THE PROBLEM - Copy each line of the data beneath in which the word "PBEsol" appears.
=== DATA PROVIDED ===
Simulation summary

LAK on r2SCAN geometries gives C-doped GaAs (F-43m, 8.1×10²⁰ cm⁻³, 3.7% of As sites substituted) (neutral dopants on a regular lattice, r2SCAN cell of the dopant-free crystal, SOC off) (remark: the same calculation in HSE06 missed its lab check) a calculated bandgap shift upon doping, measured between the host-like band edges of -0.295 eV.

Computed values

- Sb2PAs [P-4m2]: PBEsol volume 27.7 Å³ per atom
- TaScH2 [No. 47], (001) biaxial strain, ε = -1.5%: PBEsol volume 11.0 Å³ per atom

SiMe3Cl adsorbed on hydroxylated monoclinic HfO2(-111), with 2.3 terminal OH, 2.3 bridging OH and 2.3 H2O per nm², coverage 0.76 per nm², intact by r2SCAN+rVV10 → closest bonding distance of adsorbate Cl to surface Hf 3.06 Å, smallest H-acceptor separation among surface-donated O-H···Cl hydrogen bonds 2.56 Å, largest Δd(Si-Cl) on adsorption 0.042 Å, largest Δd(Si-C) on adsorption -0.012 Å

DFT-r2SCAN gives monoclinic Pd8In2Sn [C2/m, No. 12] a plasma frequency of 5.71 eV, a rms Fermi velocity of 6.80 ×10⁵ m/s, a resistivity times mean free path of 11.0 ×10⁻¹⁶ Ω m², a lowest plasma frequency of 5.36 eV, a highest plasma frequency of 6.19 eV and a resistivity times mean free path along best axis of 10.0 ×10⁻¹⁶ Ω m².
===
WRITTEN SOLUTION -
- Sb2PAs [P-4m2]: PBEsol volume 27.7 Å³ per atom
- TaScH2 [No. 47], (001) biaxial strain, ε = -1.5%: PBEsol volume 11.0 Å³ per atom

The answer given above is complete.